#### [Your instructions]
After reading the data below, copy out every line that contains the word "Lattice".

(Stored data)
In 7.135 6.622 14.621
O 0.796 3.813 15.126
O 5.185 6.134 15.245
Si 4.046 7.336 15.174
O 5.392 1.79 15.383
O 9.092 6.514 15.438
Hf 3.655 0.539 15.486
O 4.625 8.812 15.626
O 10.345 8.719 15.814
O 1.881 10.261 15.837
In 9.46 4.545 15.858
Y 4.551 3.852 16.008
O 2.809 6.795 16.035
O 2.947 2.325 16.141
O 9.156 2.521 16.162
O 7.186 8.038 16.237
In 7.248 1.809 16.275
In 0.873 2.275 16.577
Si 0.789 9.582 16.894
O 6.493 3.498 17.324
Hf 8.908 7.443 17.263
Hf 5.802 8.946 17.374
O 7.067 0.134 17.53
O 10.323 5.82 17.508
O 4.295 0.011 17.59
O 0.495 0.58 17.698
O 3.644 4.817 17.921
O 1.816 8.654 17.858
Hf 2.934 6.855 18.004
O 9.941 8.982 18.04
O 7.621 5.922 18.123
O 0.341 3.338 18.44
O 4.634 7.668 18.371
O 7.332 8.427 18.857
Hf 7.057 3.458 19.247
O 8.28 1.87 19.349
Hf 0.193 5.143 19.345
Hf 3.913 0.499 19.445
O 2.669 2.051 19.356
O 5.282 2.258 19.474
O 1.55 6.794 19.508
Hf 7.579 10.486 19.474
Hf 3.78 3.722 19.62
Hf 0.55 8.543 19.645
Y 0.369 1.551 19.722
O 9.471 7.09 19.779
Hf 7.537 6.65 19.883
O 8.802 4.645 20.133
O 5.755 4.831 20.14
O 5.666 10.148 20.136
O 2.05 4.511 20.235
O 2.022 10.064 20.151
O 9.411 10.06 20.231
O 0.371 3.264 21.802
O 3.869 3.264 21.803
O 7.371 3.266 21.801
O 0.372 8.514 21.804
O 3.87 8.514 21.805
O 7.374 8.515 21.804
O 0.375 0.54 21.998
O 3.875 0.539 21.998
O 7.375 0.541 21.996
O 0.377 5.791 21.999
O 3.876 5.79 21.998
O 7.376 5.792 21.996
Hf 2.125 4.675 22.288
Hf 5.626 4.677 22.286
Hf 9.126 4.678 22.286
Hf 2.124 9.926 22.29
Hf 5.625 9.928 22.288
Hf 9.125 9.927 22.288
Hf 0.375 2.013 23.386
Hf 3.876 2.013 23.387
Hf 7.376 2.013 23.385
Hf 0.377 7.262 23.389
Hf 3.877 7.26 23.389
Hf 7.377 7.262 23.388
O 2.126 0.864 23.812
O 5.627 0.865 23.811
O 9.125 0.865 23.812
O 2.122 3.305 23.761
O 5.623 3.307 23.757
O 9.123 3.307 23.758
O 2.128 6.114 23.813
O 5.628 6.115 23.812
O 9.127 6.115 23.812
O 2.122 8.555 23.764
O 5.623 8.556 23.76
O 9.125 8.556 23.762
Relaxed structures: Fd-3m C(111) on P-3m1 La2O3(0001)

7 cells of C(111) on 3 of La2O3(0001), with [12-3] along [1-100]; the film is strained by +2.1% and +2.1% in the plane and −0.2% along its normal. The learned potential PET-MAD placed the film on the substrate, for up to three pairs of terminations. DFT then relaxed up to 6 Å on each side of the interface, with the rest of the substrate held and the rest of the film rigid, and the same atoms of each slab alone.

The strained slab of Fd-3m C(111) alone (C98H7), relaxed in r2SCAN+rVV10:
105
Lattice="0 6.7967 0 -5.8861 -3.3984 0 0 0 28" pbc="T T F"
C -5.612 -1.942 7.19
C -1.405 -0.482 7.191
C -3.933 0 7.193
C -2.25 1.946 7.192
C -4.771 2.427 7.191
C -0.567 3.886 7.192
C -3.09 4.375 7.193
C -2.807 -0.966 7.462
C -5.334 -0.486 7.461
C -1.128 0.975 7.461
C -3.651 1.456 7.461
C -1.97 3.403 7.462
C -4.49 3.884 7.459
C -0.287 5.342 7.461
C -2.806 -0.972 9.132
C -5.333 -0.486 9.136
C -1.126 0.97 9.135
C -3.653 1.454 9.133
C -1.967 3.397 9.134
C -4.49 3.884 9.135
C -0.286 5.34 9.135
C -4.209 -1.455 9.62
C -0.004 -0.001 9.623
C -2.529 0.486 9.621
C -5.053 0.971 9.621
C -0.847 2.426 9.624
C -3.369 2.91 9.619
C -1.687 4.854 9.621
C -4.209 -1.46 11.173
C -2.527 0.481 11.173
C -5.05 0.967 11.173
C -0.846 2.423 11.173
C -3.368 2.909 11.173
C -1.687 4.851 11.173
C -0.005 6.793 11.173
C -5.611 -1.946 11.686
C -1.406 -0.49 11.686
C -3.929 -0.004 11.686
C -2.247 1.938 11.686
C -4.77 2.423 11.686
C -0.566 3.88 11.686
C -3.088 4.365 11.686
C -5.611 -1.946 13.224
C -1.406 -0.49 13.224
C -3.929 -0.004 13.224
C -2.247 1.938 13.224
C -4.77 2.423 13.224
C -0.566 3.88 13.224
C -3.088 4.365 13.224
C -2.808 -0.975 13.737
C -5.33 -0.49 13.737
C -1.126 0.967 13.737
C -3.649 1.452 13.737
C -1.967 3.394 13.737
C -4.49 3.88 13.737
C -0.285 5.336 13.737
C -2.808 -0.975 15.276
C -5.33 -0.49 15.276
C -1.126 0.967 15.276
C -3.649 1.452 15.276
C -1.967 3.394 15.276
C -4.49 3.88 15.276
C -0.285 5.336 15.276
C -4.209 -1.46 15.789
C -2.527 0.481 15.789
C -5.05 0.967 15.789
C -0.846 2.423 15.789
C -3.368 2.909 15.789
C -1.687 4.851 15.789
C -0.005 6.793 15.789
C -4.209 -1.46 17.322
C -2.527 0.482 17.322
C -5.05 0.967 17.322
C -0.845 2.423 17.322
C -3.368 2.909 17.322
C -1.686 4.851 17.322
C -0.005 6.793 17.322
C -5.61 -1.945 17.834
C -1.406 -0.489 17.834
C -3.929 -0.003 17.834
C -2.247 1.938 17.834
C -4.769 2.424 17.834
C -0.565 3.88 17.834
C -3.088 4.366 17.834
C -5.61 -1.946 19.373
C -1.405 -0.489 19.373
C -3.928 -0.004 19.373
C -2.246 1.938 19.373
C -4.769 2.424 19.373
C -0.565 3.88 19.373
C -3.087 4.366 19.373
C -2.808 -0.974 19.855
C -5.33 -0.489 19.855
C -1.126 0.968 19.855
C -3.649 1.453 19.855
C -1.967 3.395 19.855
C -4.489 3.881 19.855
C -0.285 5.337 19.855
H -2.807 -0.974 20.953
H -5.329 -0.489 20.953
H -1.125 0.968 20.953
H -3.648 1.453 20.953
H -1.966 3.395 20.953
H -4.489 3.88 20.953
H -0.284 5.337 20.953

Relaxed structures: amorphous Hf38Lu38Ta24 oxide

A learned potential made each cell by melting and quenching, and DFT then relaxed it at 0 K.

A cell of the glass, with its volume free (Hf13Lu12O64Ta8), relaxed in r2SCAN+rVV10:
97
Lattice="10.7741 0 0 0 10.7741 0 0 0 10.7741" pbc="T T T"
Lu 0.702 9.096 0.116
O 5.638 0.034 0.247
Hf 0.493 3.328 0.204
O 5.495 2.776 0.309
O 2.731 3.996 0.306
Hf 10.037 6.112 0.277
O 9.167 4.329 0.504
O 8.141 7.034 0.893
O 2.731 9.52 0.882
Hf 6.078 6.395 1.035
Hf 9.248 0.596 1.261
O 7.55 1.859 1.5
O 0.639 5.161 1.466
Lu 2.746 5.967 1.481
Ta 5.406 1.234 1.649
O 4.54 7.721 1.572
O 10.488 7.705 1.565
O 0.198 10.5 1.622
O 3.635 1.804 2.022
O 0.026 2.603 2.004
O 8.141 9.717 2.088
O 4.93 5.489 2.571
Ta 9.069 8.274 2.708
Hf 3.582 9.109 2.664
O 7.505 4.632 3.033
O 5.185 10.5 2.95
O 2.276 7.553 3.103
Lu 0.839 0.927 3.211
O 9.307 0.987 3.398
O 5.805 2.296 3.417
Hf 7.899 2.645 3.407
Lu 0.494 4.244 3.425
O 2.707 4.856 3.43
O 7.753 7.214 3.579
Hf 3.604 2.952 3.716
O 2.481 10.403 3.787
O 10.17 6.126 4.149
O 1.709 2.628 4.167
O 10.015 8.982 4.188
O 9.397 3.715 4.346
Ta 4.374 5.879 4.364
O 4.62 7.941 4.492
Ta 8.326 5.394 4.566
Lu 0.979 7.57 4.78
Lu 5.732 0.6 5.013
O 6.179 5.905 5.049
O 3.791 1.595 5.236
O 7.65 1.722 5.167
O 7.42 9.966 5.236
Hf 9.202 0.145 5.326
O 0.444 0.408 5.295
O 4.325 4.166 5.282
Lu 6.659 8.061 5.319
Hf 2.372 0.115 5.743
O 2.95 6.527 5.685
O 7.693 4.306 6.073
O 8.426 6.868 6.164
O 1.978 8.947 6.157
O 4.366 9.945 6.238
Ta 3.754 8.106 6.569
O 9.259 1.378 6.986
O 5.8 1.676 7.022
Lu 3.913 2.956 7.092
O 0.429 6.68 7.117
O 5.51 7.49 7.099
O 9.663 9.349 7.06
Hf 7.647 2.565 7.171
O 2.203 1.404 7.38
Lu 6.739 5.622 7.588
Ta 9.591 7.58 7.571
O 5.327 4.175 8.285
O 3.099 7.56 8.274
O 2.855 4.497 8.423
O 8.081 4.049 8.557
O 8.014 7.005 8.635
O 7.416 9.828 8.637
Hf 1.72 6.047 8.687
Lu 9.401 0.298 8.789
Lu 5.713 0.393 8.883
O 7.469 1.657 9.095
O 3.731 10.151 9.07
O 0.828 10.39 9.102
Ta 2.402 0.758 9.151
O 3.967 2.083 9.179
O 10.12 7.694 9.516
O 0.265 4.969 9.613
Ta 4.386 4.026 10.037
Hf 7.839 8.474 10.014
Lu 3.895 8.285 10.255
O 9.667 1.894 10.418
Hf 7.71 3.265 10.381
O 6.019 7.903 10.361
O 1.597 1.758 10.479
O 1.815 7.096 10.494
O 6.46 4.89 10.581
O 4.286 5.938 10.581
O 9.214 9.912 10.604

A cell of the glass, with its volume free (Hf13Lu14O67Ta8), relaxed in r2SCAN+rVV10:
102
Lattice="11.139 0 0 0 11.139 0 0 0 11.139" pbc="T T T"
O 3.252 7.722 0.41
Lu 3.045 10.174 0.422
O 5.22 10.381 0.367
O 5.491 5.479 0.667
Lu 2.425 2.412 0.76
O 10.317 7.913 0.883
Hf 1.254 7.268 0.998
O 8.825 1.369 1.125
Lu 6.897 3.714 1.098
O 0.421 2.457 1.313
O 2.415 5.492 1.322
Lu 6.769 0.181 1.474
O 8.342 9.85 1.489
O 1.454 9.303 1.744
O 3.19 0.677 1.835
O 8.943 3.907 1.798
Hf 4.331 6.724 1.792
Lu 8.043 7.787 1.768
Lu 10.442 10.021 1.774
O 5.831 2.098 1.975
O 5.957 7.887 2.006
Ta 10.08 2.392 2.33
O 3.129 3.18 2.638
O 6.857 4.886 2.926
O 1.275 6.865 3.025
O 10.439 0.655 3.055
O 9.081 6.581 3.141
Hf 4.316 1.582 3.233
Hf 2.091 4.888 3.227
O 3.826 8.338 3.168
O 5.604 10.769 3.227
O 3.974 5.555 3.427
O 10.908 3.884 3.537
Hf 8.798 4.761 3.753
Lu 1.781 8.84 3.794
Ta 5.701 8.913 3.756
O 10.704 9.107 3.776
O 7.613 8.821 3.896
O 8.504 2.511 4.103
Hf 5.594 4.958 4.502
O 5.517 2.834 4.647
O 5.96 6.981 4.695
O 3.686 0.554 4.905
Lu 9.279 7.805 4.932
O 2.101 2.733 4.999
Lu 10.404 10.918 4.978
O 1.955 5.425 5.338
O 1.373 10.563 5.264
O 7.413 4.561 5.426
O 9.847 5.508 5.503
O 5.079 9.157 5.547
Ta 7.236 2.423 5.57
Lu 0.346 3.967 5.647
O 7.04 0.59 5.827
O 11.042 1.698 5.834
Ta 2.07 1.119 5.896
O 9.693 9.487 6.264
O 4.878 5.368 6.359
Lu 5.157 11.038 6.591
Hf 5.838 7.414 6.672
O 8.002 7.396 6.674
O 8.623 2.798 6.888
Hf 3.05 5.566 7.044
Lu 8.527 5.225 7.235
O 3.428 1.183 7.289
O 6.128 2.749 7.403
O 3.855 7.497 7.423
O 10.831 3.84 7.69
O 6.27 9.2 7.736
Hf 10.179 1.927 7.756
O 2.258 3.845 7.75
O 1.007 0.982 7.897
Lu 8.455 9.325 7.893
O 6.649 6.021 8.191
O 1.706 6.421 8.431
O 9.633 0.076 8.463
O 5.623 0.469 8.673
Hf 2.478 2.064 8.89
O 9.835 5.725 8.939
Hf 0.674 4.853 9.139
Ta 5.899 2.313 9.202
O 9.989 8.547 9.187
O 4.053 5.612 9.289
O 3.691 9.66 9.303
Lu 0.519 10.337 9.297
Hf 3.18 7.719 9.377
O 9.522 2.32 9.648
Hf 5.717 9.803 9.673
Ta 5.79 5.874 9.872
O 7.732 10.298 9.91
O 4.172 2.517 9.957
O 6.601 4.028 9.986
O 5.395 7.765 9.99
O 1.453 3.327 10.133
O 1.451 8.614 10.187
O 2.088 0.619 10.35
Ta 9.788 7.075 10.299
Ta 8.909 0.699 10.377
O 7.041 1.565 10.59
O 0.269 5.997 10.834
O 8.011 6.802 10.856
O 10.531 10.946 10.945

A cell of the glass, with its volume free (Hf13Lu13O68Ta9), relaxed in r2SCAN+rVV10:
103
Lattice="10.8971 0 0 0 10.8971 0 0 0 10.8971" pbc="T T T"
O 10.468 9.473 0.038
Hf 7.851 2.773 0.262
O 4.154 2.307 0.392
O 6.346 4.135 0.435
Lu 8.508 8.466 0.354
O 3.006 8.648 0.683
Hf 5.154 0.472 0.805
O 3.882 4.858 0.834
O 0.593 0.733 0.88
O 9.101 1.459 1.069
O 1.629 3.06 1.133
Lu 10.731 4.318 1.129
Hf 1.305 9.705 1.08
O 3.003 0.376 1.279
Lu 2.574 6.515 1.337
Ta 7.434 5.634 1.551
O 9.267 6.551 1.622
Ta 4.839 3.611 1.913
O 8.551 4.091 1.855
O 0.899 7.923 1.862
O 8.097 9.736 2.08
O 6.014 2.024 2.233
O 5.444 10.325 2.444
O 0.936 5.409 2.624
O 7.009 7.296 2.602
O 5.994 4.917 2.786
Lu 9.393 0.583 2.991
O 10.719 2.552 3.024
Lu 1.891 1.664 3.05
Hf 10.696 6.929 3.1
O 1.452 10.226 3.11
O 3.594 3.082 3.188
Lu 3.651 9.537 3.22
O 3.656 7.339 3.279
O 10.031 9.126 3.569
Ta 8.091 8.708 3.696
Lu 5.939 0.845 4.145
Lu 5.542 6.511 4.163
O 8.982 6.911 4.305
O 3.459 0.756 4.399
O 7.91 10.543 4.54
O 8.802 2.011 4.748
O 10.772 0.548 4.779
O 3.554 5.156 4.761
O 0.782 7.51 4.812
O 1.56 2.868 4.95
Ta 10.529 2.878 4.901
O 6.884 8.063 5.014
Ta 0.699 9.614 5.005
O 5.004 9.895 5.003
O 2.63 9.06 5.14
O 10.027 4.675 5.226
Hf 2.698 6.899 5.228
O 5.429 2.612 5.272
Hf 3.554 3.247 5.462
O 6.855 5.239 5.522
Ta 8.574 5.822 5.841
O 4.627 7.182 6.015
O 10.118 9.348 6.159
Ta 3.645 10.706 6.244
Hf 9.066 0.428 6.317
O 1.563 10.603 6.567
Lu 6.04 8.967 6.739
O 3.057 1.623 6.863
O 10.602 2.282 6.885
Lu 6.441 3.4 7.008
O 7.704 1.637 7.086
O 2.391 6.264 7.121
O 8.563 7.139 7.142
O 5.35 0.18 7.183
O 4.192 4.218 7.219
O 3.779 9.154 7.447
O 7.852 10.014 7.379
O 8.403 4.58 7.544
Hf 4.492 6.227 7.768
Hf 1.326 1.217 7.956
O 10.353 0.114 8.23
O 0.247 4.937 8.231
O 6.101 7.477 8.323
Lu 9.685 8.878 8.255
Hf 9.831 3.459 8.56
O 5.968 5.021 8.657
O 0.854 8.033 8.73
Hf 6.801 0.573 8.758
O 5.813 2.351 8.77
Hf 7.62 6.235 8.901
Ta 1.397 6.299 8.893
O 2.623 2.597 9.195
O 8.594 1.934 9.392
O 3.344 6.663 9.421
Lu 3.413 9.157 9.488
O 2.005 0.008 9.586
Lu 4.491 3.699 9.608
O 9.145 7.306 9.589
O 0.283 2.169 9.658
O 8.28 10.144 9.861
O 5.124 10.313 9.962
Hf 9.913 0.495 10.299
O 9.119 4.301 10.257
O 1.122 5.734 10.718
O 6.731 1.157 10.79
Ta 2.149 1.739 10.846
O 7.072 6.634 10.883

A cell of the glass, with its volume free (Hf13Lu12O64Ta8), relaxed in r2SCAN+rVV10:
97
Lattice="10.6971 0 0 0 10.6971 0 0 0 10.6971" pbc="T T T"
O 7.496 3.052 0.068
Hf 3.694 5.74 0.082
O 5.585 10.353 0.177
O 3.876 1.64 0.268
Ta 0.536 6.173 0.262
Lu 7.514 0.62 0.361
O 0.416 8.095 0.392
O 8.497 7.171 0.775
O 2.991 9.458 0.844
Hf 2.072 2.411 1.011
Lu 9.363 3.512 1.377
O 2.313 6.609 1.418
Hf 6.531 7.809 1.526
Lu 6.003 3.862 1.619
O 2.915 4.083 1.648
O 5.213 6.112 1.581
Hf 9.435 8.987 1.574
Hf 4.49 0.156 1.729
O 8.955 1.436 1.68
O 7.517 9.556 1.674
O 0.351 10.241 1.943
O 10.642 5.329 1.958
O 6.079 1.598 2.116
O 2.69 1.039 2.388
O 7.876 4.682 2.382
O 4.994 8.885 2.392
O 0.533 2.645 2.456
Hf 3.175 7.94 2.661
O 10.137 7.63 2.803
Hf 9.988 1.044 3.257
O 7.418 7.264 3.283
Lu 1.576 4.57 3.388
Hf 9.19 6.016 3.612
O 9.193 9.925 3.671
O 2.603 9.458 3.834
O 4.638 0.414 3.922
O 5.554 3.626 3.94
O 1.63 7.017 4.034
Hf 6.374 1.668 4.181
O 4.173 7.212 4.229
Lu 0.411 8.888 4.236
Ta 2.652 0.806 4.315
O 8.426 2.013 4.293
O 10.398 4.516 4.445
Lu 6.044 5.933 4.402
O 2.782 2.631 4.628
O 0.786 0.521 4.674
O 2.885 5.034 5.14
O 7.937 5.209 5.133
Lu 8.038 8.89 5.237
O 9.643 7.415 5.258
Lu 4.737 9.195 5.331
O 6.664 10.657 5.492
Lu 9.024 3.575 5.744
O 6.299 7.733 5.66
Hf 4.254 3.655 5.806
Ta 2.456 6.765 5.78
O 5.51 2.054 6.023
O 3.094 0.088 6.165
O 1.267 8.743 6.273
O 5.289 5.25 6.409
O 3.733 7.783 6.766
O 9.269 9.725 6.774
O 1.171 6.197 6.947
O 8.004 1.955 7.184
Lu 10.272 7.602 7.348
Ta 6.237 0.728 7.38
Ta 1.635 10.295 7.353
O 5.567 9.517 7.489
O 0.506 1.142 7.635
O 3.495 3.197 7.561
Lu 5.666 6.997 7.587
O 9.624 3.833 7.862
O 8.043 7.535 7.869
Hf 9.39 0.05 8.463
O 4.619 0.854 8.498
O 6.106 2.686 8.506
O 0.305 9.392 8.649
Ta 7.927 3.197 8.838
O 7.379 0.181 8.851
O 2.583 10.062 8.931
Hf 0.404 2.844 9.007
O 7.425 5.103 9.059
Ta 4.184 2.613 9.236
O 10.018 6.562 9.379
O 4.24 7.075 9.439
Lu 4.547 9.299 9.432
O 9.307 1.922 9.496
Ta 8.097 6.791 9.581
O 2.305 3.124 9.701
O 1.898 5.711 9.828
O 6.513 7.797 10.06
O 4.845 4.118 10.311
O 0.886 1.233 10.425
O 10.584 4.15 10.444
O 9.346 10.025 10.408
Hf 1.171 9.922 10.666

A cell of the glass, with its volume free (Hf13Lu12O64Ta8), relaxed in r2SCAN+rVV10:
97
Lattice="10.875 0 0 0 10.875 0 0 0 10.875" pbc="T T T"
O 5.048 3.834 0.123
O 4.944 6.635 0.13
Hf 0.339 4.864 0.21
O 8.542 8.588 0.209
O 4.647 9.467 0.257
O 10.361 0.335 0.577
O 2.485 10.442 0.754
O 4.926 1.041 0.869
O 9.878 3.593 0.902
O 9.914 6.219 0.855
O 7.318 3.035 1.347
O 1.984 5.126 1.281
Hf 8.217 4.947 1.49
O 0.664 8.666 1.522
Lu 8.979 1.713 1.722
Lu 2.436 7.265 1.914
Lu 9.521 8.063 1.916
Lu 4.006 4.32 1.98
O 6.248 9.751 2.058
Ta 4.26 10.453 2.07
Lu 0.969 10.792 2.262
O 7.955 6.748 2.635
O 6.412 4.828 2.666
O 2.859 0.878 2.782
O 4.183 6.282 2.873
O 3.348 9.008 2.95
O 10.669 1.607 3.017
O 8.934 9.744 3.174
O 7.5 1.263 3.41
O 4.845 2.875 3.438
Hf 6.049 6.778 3.392
O 8.92 3.625 3.521
Hf 6.806 3.119 3.727
O 1.369 6.669 3.719
O 2.509 3.857 3.752
O 4.94 0.126 3.942
Hf 6.861 10.26 3.885
O 0.634 10.154 4.289
Hf 3.279 1.904 4.442
O 5.817 8.502 4.407
Ta 10.375 2.649 4.558
Ta 1.802 5.262 4.778
Ta 9.858 9.573 4.907
O 1.282 1.964 5.112
O 6.325 6 5.198
Lu 3.766 9.161 5.188
O 0.171 4.33 5.264
O 10.16 7.761 5.259
O 8.032 9.868 5.535
O 6.971 3.548 5.746
O 3.105 0.254 5.802
O 9.451 1.714 5.849
O 3.258 5.623 5.845
O 4.376 2.509 6.113
Hf 7.869 5.789 6.434
Lu 4.966 4.592 6.51
O 2.028 8.484 6.537
O 10.541 9.86 6.739
O 5.088 9.717 6.793
Lu 1.23 0.66 6.897
O 0.716 6.04 6.911
O 6.793 0.903 6.96
O 9.136 4.292 7.006
Ta 0.35 8.002 7.01
Hf 4.77 0.776 7.174
Hf 7.916 2.479 7.315
O 8.443 7.44 7.373
Lu 7.114 9.345 7.412
O 1.016 2.873 7.598
Ta 0.024 4.516 7.795
O 6.641 5.439 7.828
O 2.998 1.179 8.228
O 4.324 4.001 8.466
O 4.381 6.597 8.467
O 9.443 2.049 8.67
Hf 2.658 3.104 8.921
O 6.879 3.072 8.943
O 10.847 7.96 8.865
O 8.487 10.097 8.882
O 0.496 0.017 9.009
O 3.086 9.497 9.092
O 5.398 0.703 9.243
O 6.238 8.419 9.237
O 1.396 4.612 9.334
O 9.966 5.266 9.267
Ta 9.638 0.476 9.641
Lu 8.715 7.085 9.586
Hf 5.599 5.259 9.657
Ta 4.221 7.941 9.741
Hf 3.562 0.371 10.128
Lu 1.193 9.128 10.284
O 2.695 2.195 10.604
Hf 6.255 2.222 10.646
O 7.45 5.569 10.631
O 2.504 7.503 10.619
O 7.883 0.887 10.835
Lu 6.818 9.811 10.792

#### [Output for this task]
Lattice="0 6.7967 0 -5.8861 -3.3984 0 0 0 28" pbc="T T F"
Lattice="10.7741 0 0 0 10.7741 0 0 0 10.7741" pbc="T T T"
Lattice="11.139 0 0 0 11.139 0 0 0 11.139" pbc="T T T"
Lattice="10.8971 0 0 0 10.8971 0 0 0 10.8971" pbc="T T T"
Lattice="10.6971 0 0 0 10.6971 0 0 0 10.6971" pbc="T T T"
Lattice="10.875 0 0 0 10.875 0 0 0 10.875" pbc="T T T"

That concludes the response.